*What this task involves*.
Return exactly those lines of the material below that fall between the line holding "C28H32O6 & P-1" and the line holding "YVO4 & I41/amd", inclusive.

*Information provided*.
Ti₂Cr₃InTe₃O₁₈ (space group P1̄, no. 2) was studied in ML-r2SCAN+U, where its vibrational free energy (600 K) equals -25 meV/atom.
Hg2Te3Mo2PbO15 (space group P3121) was studied in ML-r2SCAN+rVV10 shifted to the HSE06 gap, where its birefringence at 589 nm equals 0.139.
Within ML-r2SCAN, TaNbV₆P₄C₄ (space group Pca2₁, no. 29) is found to have a lowest plasma frequency of 2.29 eV.
Within ML-r2SCAN, Ba₂Nb₃In₄Al (space group P1̄, no. 2) is found to have an interband ε2 (1 eV) of 29.6.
formula; space group; case; method; IP [eV]
CsIn(SO4)2; P-3; (0001) surface; ML-r2SCAN; 5.93
Sc5O7I; Ibca; (001) surface; ML-r2SCAN+D4; 6.61
Cd5Te4Se; I-4; (210) surface; ML-r2SCAN+rVV10; 5.61
AgNiVO4; R-3; (0001) surface; ML-r2SCAN+U; 5.89
CdMgCl4; P2/m; (501) surface; ML-r2SCAN+rVV10; 7.95
AgSi2As3; Cc; (010) surface; ML-r2SCAN+rVV10; 5.14
BaCu2SnSe4; I222; (110) surface; ML-r2SCAN+rVV10; 4.26
ThY4O8; C2/m; (021) surface; ML-r2SCAN; 5.84
Mg3Y2GeS4; Cm; (010) surface; ML-r2SCAN; 4.08
Gd7BRuBrO14; P-1; (2-21) surface; ML-r2SCAN; 5.32
PbGe3O8; R-3; (02-21) surface; ML-r2SCAN+rVV10; 7.66
As2O3; P21; (001) surface; ML-r2SCAN+rVV10; 6.13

* monoclinic BaNb2O6 (barium metaniobate) (space group P21/c): ML-HSE06 hybrid DFT estimated bandgap energy 4.4 eV
* amorphous Hf67Al19S14 oxide: ML-r²SCAN with HSE06's shift (remark: a learned potential made the glass; this method failed a lab check) estimated Tauc gap energy E_T 5.6 eV
* tetragonal Sc7Ru2Se3S3(102) slab (space group I4/mmm): ML-r2SCAN meta-GGA workfunction 3.4 eV
* amorphous Si84Ba8Sr8 oxynitride with 15% N: ML-r²SCAN+rVV10 (remark: a learned potential made the glass) formation energy E_f -2.7 eV per atom
* TaAl3 on GaN(000-1): ML-r²SCAN with HSE06 band edges (remark: this method failed a lab check) Φ_Bn 0.2 eV
* NbTe2I2 (space group C2/m), (131) surface: ML-r²SCAN+rVV10 specific surface energy 0.2 J/m²
* rhombohedral La6Mg2Al2In4Ga9 (space group R-3m): ML-r2SCAN meta-GGA modulus of rigidity 41 GPa
* K in Ni at 850 K: ML-r2SCAN meta-GGA free energy of solute segregation to grain boundaries -2.0 eV
* crystalline Cu3Nb on a-Al2O3, interfacial oxygen 4.5 nm⁻²: ML-r2SCAN meta-GGA (remark: a learned potential made the glass) unrelaxed work of adhesion 2.8 J/m²
* Al (space group Fm-3m), dilute Hf solute: ML-r2SCAN meta-GGA enthalpy of solution from the pure element -1.1 eV
* tetragonal Sc2Ga3N5 (space group P42/mmc): ML-r2SCAN meta-GGA formation energy from the elements -1.0 eV per atom
* trigonal BaMgInSiAs (space group P3m1): ML-r2SCAN meta-GGA electronic contribution to the dielectric constant from r2SCAN 13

# Estimates from a network trained on simulations for real and hypothetical materials (not first-principles results)

[ML-r²SCAN+rVV10] TmB2PH10 [Ama2, #40]: enthalpy of formation = -0.30 eV/atom
[ML-DFT (r2SCAN)] PtRh7 [Fm-3m, #225]: predicted energy band gap = 0.00 eV
[an ML model of a learned potential] a-Si30.5Y6.2Sc1.9O38.1N23.3: mass density (ρ) = 3.15 g cm⁻³
[ML-r²SCAN+rVV10] a-Hf12Al11.6Y9.7Mg5.4O61.3 (remark: a learned potential made the glass): mass density (ρ) = 6.01 g cm⁻³
[ML-DFT (r2SCAN)] Sc5MgO8 [F-43m, #216]: electrical resistivity at 300 K = 59 μΩ·cm
[ML-hybrid DFT (HSE06)] PtMoZrO6 [P-42m, #111]: predicted energy band gap = 1.57 eV
[ML-DFT (r2SCAN)] spiroffite (Mn2Te3O8), (10-1) surface plane: IP = 4.74 eV
[ML-DFT (r2SCAN)] AuCoGaAl3Y2C [Pmmm, #47]: B0 = 115 GPa
[ML-r²SCAN+rVV10] NbAs (103)/BaS (100) stack (remark: this method failed a lab check): separation work = 0.60 J m-2
[ML-DFT (r2SCAN)] amorphous nickel-hafnium-lanthanum alloy (77 at.% Ni, 12 at.% Hf and 11 at.% La) (remark: a learned potential made the glass): per-atom formation energy = -0.21 eV/atom
[ML-DD-RSH-CAM] Rb3OBr [Pm-3m], Br vacancy (remark: further charges may be stable): acceptor ionization energy (-/0) = 3.20 eV
[ML-r²SCAN+rVV10] a-La31.2Lu8.8O60 (remark: a learned potential made the glass): E-modulus = 82 GPa
[ML-r²SCAN+U] ZnCoMoP3O12 [R3c, #161]: effective mass of holes = 6.2 m₀
[ML-r²SCAN+rVV10] La2InS4Cl [C2/m]: predicted energy band gap = 1.98 eV
[ML-r²SCAN+rVV10 with HSE06 band edges] WN (10-10)/RbGeI3 (100) stack (remark: this method failed a lab check): barrier height ΦBn = 0.68 eV
[ML-r²SCAN+rVV10] CuSc3GeSe7 [P63, #173]: isotropic average of the lattice thermal conductivity tensor at 300 K without isotopic disorder (phonon Boltzmann equation, r2SCAN meta-GGA) = 1.53 W m⁻¹ K⁻¹
[ML-r²SCAN+rVV10] Pb (001)/TaN (11−20) (ε-TaN structure) (remark: this method failed a lab check): ideal work of separation (W_sep) = 0.80 J m-2
[ML-r²SCAN with HSE06 band edges] ScRh3 contact on CdTe (001) (remark: this method failed a lab check): barrier height ΦBn = 0.33 eV
[ML-hybrid DFT (HSE06)] HgGe2S4 [I4/m, #87], S vacancy (remark: further charges may be stable): (0/+) CTL above the VBM = 0.53 eV
[ML-DFT (r2SCAN)] Fe2PrGe2 [I4/mmm, #139]: ωp = 3.56 eV
[ML-r²SCAN+U] RbV3O5 [P21/m, #11]: predicted energy band gap = 0.77 eV
[ML-r²SCAN+rVV10] CdCu2Sn6Te6SeS2 [Fmm2]: ωp = 1.21 eV
[ML-r²SCAN+rVV10] TiV2CuSe5S5 [P4/mmm]: enthalpy of formation = -0.71 eV/atom
[an ML model of a dielectric-dependent hybrid+SOC] K0.5Ag0.5NbO3–KNb0.25Sb0.75O3 heterointerface, (001) orientation, at the in-plane lattice constant of Ba0.5Ca0.5HfO3 (remark: this method failed a lab check): ΔEv (first layer relative to the second layer) = 0.54 eV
Estimates, from a fitted model

# ML-estimated high-frequency dielectric constant; ML-estimated bandgap [eV]; ML-estimated bulk modulus [GPa]
Rb2Ni3Te4 is 8.1 0.61 21.8
Fe0.91In0.09N is 13.8 0.39 170
Al4AsO8 (C2/m) is 2.90 6.19 166
Sr2Mg2Fe12O22 is 4.83 1.98 151
Ba2SrTe3 is 5.4 3.23 33.3
Mg2Bi3Pb2F21 is 2.64 3.92 41.4
Mn2S3O8 (P63mc) is 2.96 4.61 39.7
KGaS2 is 4.07 3.65 31.5
ReI2 is 7.1 1.79 20.5
Na0.3Rb0.7Br is 2.42 6.76 15.4
CsVSO6 is 3.07 2.47 28.7
COBr2 (P21/c) is 3.11 4.49 7.3
Ag0.97Rb0.03Br (Fm-3m) is 4.55 2.65 37.4
NdIn3N4 is 7.2 1.36 140
MnS6Y2Zn (P21/c) is 6.7 1.92 70
Al0.56In0.03Ga0.41O0.01N0.99 is 4.49 4.40 197
CoAl2S4 is 6.2 1.95 67
SrTa3Br17 is 4.18 2.64 11.0
NdCu3Br9 is 4.45 1.90 16.8
GeSn6O8 is 5.2 2.21 36.9
NaNd(RuO3)2 is 8.5 0.22 165
Pr2Ti4O11 is 5.0 3.26 150
Lu2ZnO4 is 3.68 4.60 145
AsF3 is 2.27 6.23 9.1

# ML estimates for real and hypothetical materials

Q: What does an ML model of a dielectric-dependent hybrid with spin–orbit coupling give for β-Al0.75In0.25GaO3/β-Al0.75Ga1.25O3 on β-Al0.5Ga1.5O3(001) (remark: this method failed a lab check)?
A: The conduction band step from β-Al₀.₇₅In₀.₂₅GaO₃ to β-Al₀.₇₅Ga₁.₂₅O₃ is 0.24 eV.

Task: estimate the ML-DFT (r2SCAN) result for the (301) surface of TlSrLa (Pnma).
Answer: E_vac − EF 2.88 eV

Estimates, from a fitted model

compound | ML-estimated band gap [electron-volts]
ZnPS | 1.70
cubic Cs2Sn2ICl5 [Pm-3m] | 2.35
KSb3(SeO6)2 | 3.94
Ag2ScAlTe4 | 1.49
KLaSiSe4 | 2.94
Li3LaCl6 | 7.02
CsTe2Fe | 0.64
Sr2CaSb2 | 1.47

Machine-learning estimates for materials that may not exist

Q: What does ML-r2SCAN meta-GGA give for Na$_{2}$Si$_{2}$O$_{5}$ (I$\bar{4}$c2, #120)?
A: The estimated band-gap energy is 5.0 eV.

Q: What does ML-r2SCAN meta-GGA give for amorphous ZrO$_{2}$ with a Be$_{3}$Sn metal gate (remark: a learned potential made the glass; this method failed a lab check)?
A: The effective work function of the metal on the dielectric is 3.6 eV.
Values estimated by a neural network for possibly hypothetical materials (not simulated directly):

tetragonal Al5Sb4P in I-4
functional: ML-r²SCAN+rVV10
G: 34.5 GPa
SrZrV$_2$O$_8$ (space group I-4m2, tetragonal) | ML-r²SCAN | bulk modulus 142 GPa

Within ML-r2SCAN+rVV10 with HSE06 band edges, MgBr2(0001) on a ZrSiO4(110) substrate is found to have a valence offset (film less substrate) of 1.5 eV.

compound & functional & remark & W$_{sep}$ [J/m²] \\
\hline
LiF(100) [Fm-3m]/As$_2$Te$_3$(201) [C2/m] interface & ML-r2SCAN+rVV10 & this method failed a lab check & 0.21 \\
| crystal | space group | system | method | remark | result |
|---|---|---|---|---|---|
| a-Ge₀.₅₁Si₀.₂₅Te₀.₁₆Se₀.₀₈ | - | - | ML-r²SCAN+rVV10 | a learned potential made the glass | ΔE_f 0.1 eV per atom |
| Fe2Co2Ni | Immm | Fe and Ni on each other's sites, charge: 0 | ML-r2SCAN | - | close anti-site pair energy 0.0 eV |
| monolayer BiOI on Cu3Au(111) | - | - | ML-r²SCAN+rVV10 with HSE06 band edges | this method failed a lab check | Schottky barrier height for electrons -0.5 eV |
| MnPd₉Te₂ | #123 | - | ML-r2SCAN | - | shear modulus of elasticity 40 GPa |
| W₃Au₂N₂ | #194 | - | ML-r²SCAN, quasi-harmonic to first order | - | mean linear thermal expansion coefficient at 300 K from r2SCAN 7 10⁻⁶/K |
| Ba₆Y₄Ag₄Sn₉Pt₁₂ | #147 | - | ML-r2SCAN | - | ΔH_f -0.9 eV per atom |
| interface between TiCu₂Al and ZnO(0001̄) | - | - | ML-r2SCAN | - | interfacial energy per unit area (γ_int) -1.9 J/m^2 |
| monolayer α-In2Se3 (octahedral In down) on Nb(110) | - | - | ML-r²SCAN+rVV10 | - | unrelaxed work of adhesion 5.9 J/m^2 |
Neural-network predictions:

Compound, Space group, Method, Result
Sr6CaHf(AlO3)6, R-3, ML-r2SCAN meta-GGA, average linear thermal expansivity at T = 300 K 9.0 10⁻⁶/K
Ag2Al4HgSi3Te6, "I-42d, tetragonal", "ML-r²SCAN, quasi-harmonic to first order", r²SCAN orientation-averaged coefficient of linear thermal expansion at 300 K 6.7 10⁻⁶/K
Y2Pd3Al intermetallic, "R-3m, rhombohedral", "ML-r²SCAN, quasi-harmonic to first order", r²SCAN orientation-averaged coefficient of linear thermal expansion at 300 K 12.1 10⁻⁶/K
ZnInGaO4, R3m, "ML-r²SCAN, quasi-harmonic to first order", r²SCAN orientation-averaged coefficient of linear thermal expansion at 300 K 5.5 10⁻⁶/K
ScNi2 intermetallic, "Fd-3m, cubic", "ML-r²SCAN, quasi-harmonic to first order", r²SCAN orientation-averaged coefficient of linear thermal expansion at 300 K 11.1 10⁻⁶/K
CHf2N4, "P-3m1, trigonal", ML-r2SCAN meta-GGA, average linear thermal expansivity at T = 300 K 7.1 10⁻⁶/K
scandium hafnium oxide (Sc2HfO5), "Cmcm, orthorhombic", "ML-r²SCAN, quasi-harmonic to first order", r²SCAN orientation-averaged coefficient of linear thermal expansion at 300 K 4.6 10⁻⁶/K
chromium trifluoride, "R-3c, rhombohedral", "ML-r²SCAN, quasi-harmonic to first order", r²SCAN orientation-averaged coefficient of linear thermal expansion at 300 K 18.3 10⁻⁶/K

Neural-network predictions for materials that may not exist:

Compound & Symmetry & Case & Method & Remark & Result \\
\hline
amorphous Ti$_{16.5}$Ta$_{11}$Sc$_{4.8}$O$_{67.7}$ & - & - & ML-r²SCAN+rVV10 & a learned potential made the glass & E-modulus 111 GPa \\
ZrFeGa & P3 & (11-22) surface & ML-r2SCAN meta-GGA & - & workfunction 3.93 eV \\
Li2SbAsO6 & R3 & (11-20) surface & ML-r2SCAN meta-GGA & - & γ$_{surf}$ 1.24 J/m2 \\
TiReB & Cmcm & - & ML-r2SCAN meta-GGA & - & resistivity ρ at 300 K 15.3 μΩ·cm \\
hexagonal Ti$_2$InN(0001)/SnSe(010) [Cmcm] contact & - & - & ML-r²SCAN+rVV10 with HSE06 band edges & this method failed a lab check & barrier height Φ$_{Bn}$ -0.02 eV \\
Al$_3$SnCN$_3$ & Pm & - & ML-HSE06 hybrid DFT & - & estimated energy band gap 3.42 eV \\
amorphous manganese-iron-phosphorus-hydrogen (71 at.% Mn, 15 at.% Fe, 10 at.% P and 4 at.% H) & - & - & ML-r2SCAN meta-GGA & a learned potential made the glass & ρ 6.13 g/cm³ \\
In$_{0.8125}$Ga$_{0.1875}$As$_{0.6875}$P$_{0.3125}$–ZnSe heterointerface, pseudomorphic on GaAs(110) & - & - & ML-HSE06 + spin-orbit coupling & this method failed a lab check & valence band step from ZnSe to In$_{0.8125}$Ga$_{0.1875}$As$_{0.6875}$P$_{0.3125}$ 1.12 eV \\
amorphous Si$_{20.3}$B$_{6.2}$Zr$_{6.2}$Ti$_{1.7}$O$_{65.6}$ & - & - & ML-r²SCAN+rVV10 & a learned potential made the glass & ΔE$_f$ -3.01 eV/atom \\
In0.0625Al0.5625Ga0.375N/GaAs on Al0.5Ga0.5N(0001) & - & - & ML-HSE06 + spin-orbit coupling & this method failed a lab check & conduction band step from In$_{0.0625}$Al$_{0.5625}$Ga$_{0.375}$N to GaAs -0.49 eV \\
tetragonal TeO$_2$(101)/hexagonal AlN(11$\bar{2}$0) junction, fit 3 & - & - & ML-r²SCAN+rVV10 with HSE06 band edges & - & valence band step from AlN to TeO$_2$ -0.52 eV \\
C28H32O6 & P-1 & - & ML-r²SCAN+rVV10 & - & estimated energy band gap 3.31 eV \\
Zr$_5$B$_8$Sb$_2$ & P$\bar{6}$m2 & (11$\bar{2}$2) facet & ML-RPBE & - & DFT (RPBE) adsorption energy for H* -0.74 eV \\
amorphous SiO$_2$/HfO$_2$ with a mixed-oxide dipole layer (75% Po, 25% Tb) & - & - & ML-r2SCAN meta-GGA & a learned potential made the glass; this method failed a lab check; the HfO2 is largely crystalline & V$_t$ shift -0.786 V \\
K$_2$CTe$_3$O$_{12}$ & R$\bar{3}$m & - & ML-HSE06 hybrid DFT & - & estimated energy band gap 2.87 eV \\
Ta$_3$GaN & Pm$\bar{3}$m & (111) facet & ML-r2SCAN meta-GGA & - & γ$_{surf}$ 1.57 J/m2 \\
KPF$_6$ & R$\bar{3}$m & - & ML-r2SCAN meta-GGA & - & CBM effective mass 0.64 mₑ \\
C$_{10}$H$_{12}$BN$_3$O$_2$ & P$\bar{1}$ & - & ML-r²SCAN+rVV10 & - & E$_f$ -0.26 eV/atom \\
YVO4 & I41/amd & Y migration by the interstitial mechanism, charge: 3, path: the easiest & ML-r²SCAN on a learned potential's paths & - & migration energy 0.87 eV \\
Cs$_3$NaLiTlBr$_6$ & Pm & - & ML-r²SCAN+rVV10 & - & CBM effective mass 0.88 mₑ \\
cubic HfW$_2$(110)/SiC(110) [F$\bar{4}$3m] contact & - & - & ML-r²SCAN+rVV10 with HSE06 band edges & this method failed a lab check & barrier height Φ$_{Bn}$ 0.45 eV \\
Ti & P63/mmc & dilute Fe solute & ML-r2SCAN meta-GGA & - & enthalpy of solution from the pure element 0.63 eV \\
amorphous germanium-antimony-tellurium-selenium (20 at.% Ge, 28 at.% Sb, 17 at.% Te and 35 at.% Se) & - & - & ML-r2SCAN meta-GGA & a learned potential made the glass & static relative permittivity 28.4 \\
CdTl2O4 & Fd-3m & neutral O vacancy, O-rich & ML-r2SCAN meta-GGA & - & defect formation energy 1.68 eV \\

# ML estimates

At the ML-r2SCAN + spin-orbit coupling level, BrCsOSr (Pnma) shows a valence-band spin-splitting strength α_v of 0.0000 eV Å. At the ML-r2SCAN + spin-orbit coupling level, Bi₆HfO₂₄Ta₂U₂ (Pc) shows a valence-band spin-splitting strength α_v of 0.1283 eV Å. At the ML-r2SCAN + spin-orbit coupling level, BiF₆LiZn (P-31c) shows a valence-band spin-splitting strength α_v of 0.0000 eV Å. According to ML-r2SCAN + spin-orbit coupling, O₅PTeTl (P-1) has a valence-band spin-splitting strength α_v of 0.0000 eV Å. According to ML-r2SCAN + spin-orbit coupling, YBr₃ (yttrium(III) bromide) (R-3) has a valence-band spin-splitting strength α_v of 0.0000 eV Å. At the ML-r2SCAN + spin-orbit coupling level, In₅RbS₈ (C2/m) shows a valence-band spin-splitting strength α_v of 0.0000 eV Å. According to ML-r2SCAN + spin-orbit coupling, C₂₁H₁₃N₃O₂ (P-1) has a valence-band spin-splitting strength α_v of 0.0000 eV Å. At the ML-r2SCAN + spin-orbit coupling level, At₂AuBi₅FeTe₈ (P3) shows a valence-band spin-splitting strength α_v of 0.6375 eV Å.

Learned estimates of DFT results (not calculations):

According to ML-r²SCAN+rVV10, SiO2-La2O3-B2O3 glass (molar ratio 90.7:6.6:2.7) (remark: a learned potential made the glass) has a mass density of 2.76 g/cm^3.

At the ML-r2SCAN meta-GGA level, Ti68P19W9B4 glass (remark: a learned potential made the glass) shows a mass density of 5.93 g/cm^3.

According to ML-r²SCAN+rVV10, Se71In29 glass (remark: a learned potential made the glass) has a mass density of 5.21 g/cm^3.

According to ML-r²SCAN+rVV10, In2O3-HfO2-WO3 glass (molar ratio 29.9:40.3:29.9) (remark: a learned potential made the glass) has a mass density of 7.54 g/cm^3.

At the ML-r²SCAN+rVV10 level, Si0.83Al0.17O0.52N0.93 glass (remark: a learned potential made the glass) shows a mass density of 2.91 g/cm^3.

According to ML-r²SCAN+rVV10, Te34Se30Al25Sb11 glass (remark: a learned potential made the glass) has a mass density of 4.73 g/cm^3.

At the ML-r²SCAN+rVV10 level, Si0.78B0.15Ca0.07O0.21N1.1 glass (remark: a learned potential made the glass) shows a mass density of 2.86 g/cm^3.

According to ML-r²SCAN+rVV10, amorphous Sr38Fe33B25Si4 oxide (remark: a learned potential made the glass) has a mass density of 4.09 g/cm^3.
Task: estimate the ML-r2SCAN meta-GGA result for the (110) facet of cubic BaPd2Sb (space group Fm-3m).
Answer: work function 2.8 eV

Q: What does ML-HSE06 hybrid DFT give for amorphous As56Ta44 oxide (remark: a learned potential made the glass)?
A: The predicted electronic gap counting tail states is 4.5 eV.

Q: What does ML-r2SCAN meta-GGA give for La2Co3ZnAl4 (space group P-4m2)?
A: The ΔEf is -0.3 eV atom⁻¹.

Task: estimate the ML-r2SCAN+rVV10 result for monoclinic AsAuS2O2 (space group Cc).
Answer: hole effective mass mh* 2.1 m_e

Task: estimate the ML-r2SCAN+rVV10 with HSE06 band edges result for P-31m BaSb2O6(10-11) on R32 Ga7Te10(01-12).
Answer: valence band offset Ev(BaSb2O6) − Ev(Ga7Te10) -3.5 eV

Q: What does ML-r2SCAN+rVV10 with HSE06 band edges give for the LiCl (001)/Ir (111) interface?
A: The electron barrier height is 4.6 eV.

Task: estimate the ML-r2SCAN+rVV10 result for orthorhombic RhW7Se16 (space group Amm2).
Answer: ΔEf -0.5 eV atom⁻¹

Task: estimate the ML-r2SCAN meta-GGA result for cubic HfGeAs (space group F-43m).
Answer: rigidity modulus 51 GPa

Surrogate-model predictions:

Nb4Mn5O12 (C2/c)
functional: ML-r2SCAN+U shifted to the HSE06 gap
ideal solar cell efficiency for a 0.5 μm thick absorber with direct absorption only: 23.4 %

TlCdRhH6 (P312)
functional: ML-r2SCAN
predicted Eg^dir: 2.21 eV

P63/mcm Ti5Si3(10-10) on R-3m Bi4Te3(01-15)
functional: ML-r2SCAN+rVV10
interface dipole (ID): -0.82 eV

Ra4Sr2FeCo2Sb3O18 (P21)
functional: ML-r2SCAN+U
gap to the next-higher conduction band in the same spin channel: 0.03 eV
The point defect H_i in BaLaGa3O7 (Cmm2) was studied in an ML model of the study of a defect (r²SCAN, against HSE06's band edges) (remark: further charges may be stable), where its energy of formation of the defect with the Fermi energy at the gap centre, in the growth limit that favours it equals 0.35 eV.

Within ML-r²SCAN with HSE06 band edges, Na vacancy in NaLaP2S6 (P-31c) (in the growth that favours it most) (remark: further charges may be stable) is found to have a ΔHf (EF = E_VBM + Eg/2) of -0.05 eV.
{"formula": "RuCuGaAl", "sg": "Pmmm", "xc": "ML-DFT (r2SCAN)", "bare plasma frequency ωpl [eV]": 5.7}
{"formula": "In12FeMn", "sg": "Amm2, orthorhombic", "xc": "ML-DFT (r2SCAN)", "bare plasma frequency ωpl [eV]": 3.6}
{"formula": "Sr4Nb3Ge", "sg": "Pmm2", "xc": "ML-DFT (r2SCAN)", "bare plasma frequency ωpl [eV]": 2.1}
{"formula": "Pd3Al4Mg2Hf3", "sg": "Imm2, orthorhombic", "xc": "ML-DFT (r2SCAN)", "bare plasma frequency ωpl [eV]": 2.7}
{"formula": "Os2NiMo3As3", "sg": "Amm2, orthorhombic", "xc": "ML-DFT (r2SCAN)", "bare plasma frequency ωpl [eV]": 2.3}
{"formula": "AlPdNiMg", "sg": "P2/m, monoclinic", "xc": "ML-DFT (r2SCAN)", "bare plasma frequency ωpl [eV]": 6.7}
{"formula": "Pt7NiMn6Mg2", "sg": "Fmmm, orthorhombic", "xc": "ML-DFT (r2SCAN)", "bare plasma frequency ωpl [eV]": 2.9}
{"formula": "Zr8Zn15Cr2Fe6W6", "sg": "P-42m", "xc": "ML-DFT (r2SCAN)", "bare plasma frequency ωpl [eV]": 1.9}
{"formula": "Ga5Pd2Y", "sg": "Immm, orthorhombic", "xc": "ML-DFT (r2SCAN)", "bare plasma frequency ωpl [eV]": 5.2}
{"formula": "CoSb2Te5", "sg": "P-3m1, trigonal", "xc": "ML-r²SCAN+rVV10", "bare plasma frequency ωpl [eV]": 2.7}
{"formula": "MgGeBi2", "sg": "P-4m2, tetragonal", "xc": "ML-r²SCAN+rVV10", "bare plasma frequency ωpl [eV]": 3.5}
{"formula": "LaPd2Al10", "sg": "Fmmm", "xc": "ML-DFT (r2SCAN)", "bare plasma frequency ωpl [eV]": 4.9}
{"formula": "Nb3Ga6CuNi2O3", "sg": "C2/m", "xc": "ML-DFT (r2SCAN)", "bare plasma frequency ωpl [eV]": 2.8}
{"formula": "CuPt2NiY2", "sg": "Ibam, orthorhombic", "xc": "ML-DFT (r2SCAN)", "bare plasma frequency ωpl [eV]": 3.3}
{"formula": "PtNiFe2Al", "sg": "Pmmm, orthorhombic", "xc": "ML-DFT (r2SCAN)", "bare plasma frequency ωpl [eV]": 5.1}
{"formula": "Sc10B3Sb3", "sg": "P-62m", "xc": "ML-DFT (r2SCAN)", "bare plasma frequency ωpl [eV]": 1.7}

*Reply to the exercise*.
C28H32O6 & P-1 & - & ML-r²SCAN+rVV10 & - & estimated energy band gap 3.31 eV \\
Zr$_5$B$_8$Sb$_2$ & P$\bar{6}$m2 & (11$\bar{2}$2) facet & ML-RPBE & - & DFT (RPBE) adsorption energy for H* -0.74 eV \\
amorphous SiO$_2$/HfO$_2$ with a mixed-oxide dipole layer (75% Po, 25% Tb) & - & - & ML-r2SCAN meta-GGA & a learned potential made the glass; this method failed a lab check; the HfO2 is largely crystalline & V$_t$ shift -0.786 V \\
K$_2$CTe$_3$O$_{12}$ & R$\bar{3}$m & - & ML-HSE06 hybrid DFT & - & estimated energy band gap 2.87 eV \\
Ta$_3$GaN & Pm$\bar{3}$m & (111) facet & ML-r2SCAN meta-GGA & - & γ$_{surf}$ 1.57 J/m2 \\
KPF$_6$ & R$\bar{3}$m & - & ML-r2SCAN meta-GGA & - & CBM effective mass 0.64 mₑ \\
C$_{10}$H$_{12}$BN$_3$O$_2$ & P$\bar{1}$ & - & ML-r²SCAN+rVV10 & - & E$_f$ -0.26 eV/atom \\
YVO4 & I41/amd & Y migration by the interstitial mechanism, charge: 3, path: the easiest & ML-r²SCAN on a learned potential's paths & - & migration energy 0.87 eV \\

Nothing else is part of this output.